**Problem requirements**
I would like every record below transcribed exactly as it is.

::: Data supplied

Machine-learning estimates, not calculations

TlF(100) [Pbcm] on AlGaN$_2$(100) [Pmc2$_1$] [wurtzite (11-20)] / estimated r2SCAN+rVV10 / separation work: 0.58 J m-2
Ru(0001) [P6$_3$/mmc] on TaAs(103) [I4$_1$md] / estimated r2SCAN+rVV10 / separation work: 3.41 J m-2
InN(10$\bar{1}$0) [P6$_3$mc] on HoN(100) [Fm$\bar{3}$m] / estimated r2SCAN+rVV10 / separation work: 1.46 J m-2
Pm-3m VRh3(110) on Pm-3m ScAl3(100) / estimated r2SCAN+rVV10 / separation work: 4.8 J m-2
Na$_2$PtO$_2$(001) [Immm] on KCl(110) [Fm$\bar{3}$m] / estimated r2SCAN+rVV10 / separation work: 0.48 J m-2
Pm-3n Mo3Ga(110) on Im-3m Na(110) / estimated r2SCAN+rVV10 / separation work: 1.43 J m-2
Ta$_3$B$_2$(100) [P4/mbm] on Pt$_2$Ge(10$\bar{1}$0) [P$\bar{6}$2m] / estimated r2SCAN+rVV10 / separation work: 4.42 J m-2
Fm-3m PbSe(110) on Pm-3m TlCl(110) / estimated r2SCAN+rVV10 / separation work: 0.43 J m-2
HoHg(110) [Pm$\bar{3}$m] on AgAlSe$_2$(101) [I$\bar{4}$2d] / estimated r2SCAN+rVV10 (remark: this method failed a lab check: work of separation) / separation work: 1.68 J m-2
Mo$_2$N(101) [I4$_1$/amd] on Ta$_2$Ni(211) [I4/mcm] / estimated r2SCAN+rVV10 / separation work: 5.76 J m-2
Ccce AuSn4(001) on C2/m NbAs2(20-1) / estimated r2SCAN+rVV10 / separation work: 1.26 J m-2
Pnnm CuSe2(001) on I4/m CsAgO(100) / estimated r2SCAN+rVV10 (remark: this method failed a lab check: work of separation) / separation work: 0.53 J m-2
TlInTe$_2$(110) [I4/mcm] on Sr$_2$Sn(001) [Pnma] / estimated r2SCAN+rVV10 / separation work: 1.19 J m-2
N-terminated δ-MoN-type MoN(11$\bar{2}$0) covered by Ni(001) / estimated r2SCAN+rVV10 (remark: this method has passed no lab check, and failed one on pairs that react) / ideal work of separation (W$_{sep}$): 2.66 J m-2
TaN(11$\bar{2}$0) [P$\bar{6}$m2] on Sn(100) [I4$_1$/amd] / estimated r2SCAN+rVV10 / separation work: 2.55 J m-2
BaHfN$_2$(001) [P4/nmm] on InSb(100) [F$\bar{4}$3m] / estimated r2SCAN+rVV10 / separation work: 0.87 J m-2
TiSi(210) [Pnma] on Co$_2$B(101) [I4/mcm] / estimated r2SCAN+rVV10 / separation work: 3.76 J m-2
Nb$_3$S$_4$(10$\bar{1}$0) [P6$_3$/m] on CuAlSe$_2$(110) [I$\bar{4}$2d] / estimated r2SCAN+rVV10 (remark: this method failed a lab check: work of separation) / separation work: 0.92 J m-2
PmPo(100) [Fm$\bar{3}$m] on Au(111) [Fm$\bar{3}$m] / estimated r2SCAN+rVV10 / separation work: 1.75 J m-2
GaS(0001) [P6$_3$/mmc] on MgB$_7$(001) [Imma] / estimated r2SCAN+rVV10 / separation work: 0.42 J m-2
Pm-3m HfRu(110) on Fm-3m CaSe(100) / estimated r2SCAN+rVV10 (remark: this method failed a lab check: work of separation) / separation work: 1.19 J m-2
Ta$_2$Se(001) [P4/nmm] on YbIn(110) [Pm$\bar{3}$m] / estimated r2SCAN+rVV10 / separation work: 0.95 J m-2
K(110) on BN(110) (zinc blende structure) / estimated r2SCAN+rVV10 (remark: this method failed its lab check) / ideal work of separation (W$_{sep}$): 0.91 J m-2
Li(110) [Im$\bar{3}$m] on Rh(100) [Fm$\bar{3}$m] / estimated r2SCAN+rVV10 / separation work: 3.35 J m-2
ErMg(111) [Pm$\bar{3}$m] on Mg$_4$Nb$_2$O$_9$(0001) [P$\bar{3}$c1] / estimated r2SCAN+rVV10 (remark: this method failed a lab check: work of separation) / separation work: 2.27 J m-2
LaCuOSe(100) [P4/nmm] on Bi$_2$O$_2$Te(103) [I4/mmm] / estimated r2SCAN+rVV10 / separation work: 0.81 J m-2
ErMg(110) [Pm$\bar{3}$m] on Ti$_5$Te$_4$(100) [I4/m] / estimated r2SCAN+rVV10 / separation work: 1.46 J m-2
LaSn$_3$(110) [Pm$\bar{3}$m] on ZrTe(11$\bar{2}$0) [P$\bar{6}$m2] / estimated r2SCAN+rVV10 / separation work: 1.62 J m-2
Co(10$\bar{1}$1) [P6$_3$/mmc] on Te$_2$SO$_7$(010) [Pmn2$_1$] / estimated r2SCAN+rVV10 (remark: this method failed a lab check: work of separation) / separation work: 0.5 J m-2
PrHg(110) [Pm$\bar{3}$m] on Mo$_2$GaC(10$\bar{1}$0) [P6$_3$/mmc] / estimated r2SCAN+rVV10 / separation work: 1.92 J m-2
NiSb$_2$(101) [Pnnm] on Mg$_2$Ge(110) [Fm$\bar{3}$m] / estimated r2SCAN+rVV10 (remark: this method failed a lab check: work of separation) / separation work: 1.21 J m-2
InF$_3$(01$\bar{1}$2) [R$\bar{3}$c] on CuGaS$_2$(101) [I$\bar{4}$2d] / estimated r2SCAN+rVV10 / separation work: 0.88 J m-2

::::::

**Answer below**
Machine-learning estimates, not calculations

TlF(100) [Pbcm] on AlGaN$_2$(100) [Pmc2$_1$] [wurtzite (11-20)] / estimated r2SCAN+rVV10 / separation work: 0.58 J m-2
Ru(0001) [P6$_3$/mmc] on TaAs(103) [I4$_1$md] / estimated r2SCAN+rVV10 / separation work: 3.41 J m-2
InN(10$\bar{1}$0) [P6$_3$mc] on HoN(100) [Fm$\bar{3}$m] / estimated r2SCAN+rVV10 / separation work: 1.46 J m-2
Pm-3m VRh3(110) on Pm-3m ScAl3(100) / estimated r2SCAN+rVV10 / separation work: 4.8 J m-2
Na$_2$PtO$_2$(001) [Immm] on KCl(110) [Fm$\bar{3}$m] / estimated r2SCAN+rVV10 / separation work: 0.48 J m-2
Pm-3n Mo3Ga(110) on Im-3m Na(110) / estimated r2SCAN+rVV10 / separation work: 1.43 J m-2
Ta$_3$B$_2$(100) [P4/mbm] on Pt$_2$Ge(10$\bar{1}$0) [P$\bar{6}$2m] / estimated r2SCAN+rVV10 / separation work: 4.42 J m-2
Fm-3m PbSe(110) on Pm-3m TlCl(110) / estimated r2SCAN+rVV10 / separation work: 0.43 J m-2
HoHg(110) [Pm$\bar{3}$m] on AgAlSe$_2$(101) [I$\bar{4}$2d] / estimated r2SCAN+rVV10 (remark: this method failed a lab check: work of separation) / separation work: 1.68 J m-2
Mo$_2$N(101) [I4$_1$/amd] on Ta$_2$Ni(211) [I4/mcm] / estimated r2SCAN+rVV10 / separation work: 5.76 J m-2
Ccce AuSn4(001) on C2/m NbAs2(20-1) / estimated r2SCAN+rVV10 / separation work: 1.26 J m-2
Pnnm CuSe2(001) on I4/m CsAgO(100) / estimated r2SCAN+rVV10 (remark: this method failed a lab check: work of separation) / separation work: 0.53 J m-2
TlInTe$_2$(110) [I4/mcm] on Sr$_2$Sn(001) [Pnma] / estimated r2SCAN+rVV10 / separation work: 1.19 J m-2
N-terminated δ-MoN-type MoN(11$\bar{2}$0) covered by Ni(001) / estimated r2SCAN+rVV10 (remark: this method has passed no lab check, and failed one on pairs that react) / ideal work of separation (W$_{sep}$): 2.66 J m-2
TaN(11$\bar{2}$0) [P$\bar{6}$m2] on Sn(100) [I4$_1$/amd] / estimated r2SCAN+rVV10 / separation work: 2.55 J m-2
BaHfN$_2$(001) [P4/nmm] on InSb(100) [F$\bar{4}$3m] / estimated r2SCAN+rVV10 / separation work: 0.87 J m-2
TiSi(210) [Pnma] on Co$_2$B(101) [I4/mcm] / estimated r2SCAN+rVV10 / separation work: 3.76 J m-2
Nb$_3$S$_4$(10$\bar{1}$0) [P6$_3$/m] on CuAlSe$_2$(110) [I$\bar{4}$2d] / estimated r2SCAN+rVV10 (remark: this method failed a lab check: work of separation) / separation work: 0.92 J m-2
PmPo(100) [Fm$\bar{3}$m] on Au(111) [Fm$\bar{3}$m] / estimated r2SCAN+rVV10 / separation work: 1.75 J m-2
GaS(0001) [P6$_3$/mmc] on MgB$_7$(001) [Imma] / estimated r2SCAN+rVV10 / separation work: 0.42 J m-2
Pm-3m HfRu(110) on Fm-3m CaSe(100) / estimated r2SCAN+rVV10 (remark: this method failed a lab check: work of separation) / separation work: 1.19 J m-2
Ta$_2$Se(001) [P4/nmm] on YbIn(110) [Pm$\bar{3}$m] / estimated r2SCAN+rVV10 / separation work: 0.95 J m-2
K(110) on BN(110) (zinc blende structure) / estimated r2SCAN+rVV10 (remark: this method failed its lab check) / ideal work of separation (W$_{sep}$): 0.91 J m-2
Li(110) [Im$\bar{3}$m] on Rh(100) [Fm$\bar{3}$m] / estimated r2SCAN+rVV10 / separation work: 3.35 J m-2
ErMg(111) [Pm$\bar{3}$m] on Mg$_4$Nb$_2$O$_9$(0001) [P$\bar{3}$c1] / estimated r2SCAN+rVV10 (remark: this method failed a lab check: work of separation) / separation work: 2.27 J m-2
LaCuOSe(100) [P4/nmm] on Bi$_2$O$_2$Te(103) [I4/mmm] / estimated r2SCAN+rVV10 / separation work: 0.81 J m-2
ErMg(110) [Pm$\bar{3}$m] on Ti$_5$Te$_4$(100) [I4/m] / estimated r2SCAN+rVV10 / separation work: 1.46 J m-2
LaSn$_3$(110) [Pm$\bar{3}$m] on ZrTe(11$\bar{2}$0) [P$\bar{6}$m2] / estimated r2SCAN+rVV10 / separation work: 1.62 J m-2
Co(10$\bar{1}$1) [P6$_3$/mmc] on Te$_2$SO$_7$(010) [Pmn2$_1$] / estimated r2SCAN+rVV10 (remark: this method failed a lab check: work of separation) / separation work: 0.5 J m-2
PrHg(110) [Pm$\bar{3}$m] on Mo$_2$GaC(10$\bar{1}$0) [P6$_3$/mmc] / estimated r2SCAN+rVV10 / separation work: 1.92 J m-2
NiSb$_2$(101) [Pnnm] on Mg$_2$Ge(110) [Fm$\bar{3}$m] / estimated r2SCAN+rVV10 (remark: this method failed a lab check: work of separation) / separation work: 1.21 J m-2
InF$_3$(01$\bar{1}$2) [R$\bar{3}$c] on CuGaS$_2$(101) [I$\bar{4}$2d] / estimated r2SCAN+rVV10 / separation work: 0.88 J m-2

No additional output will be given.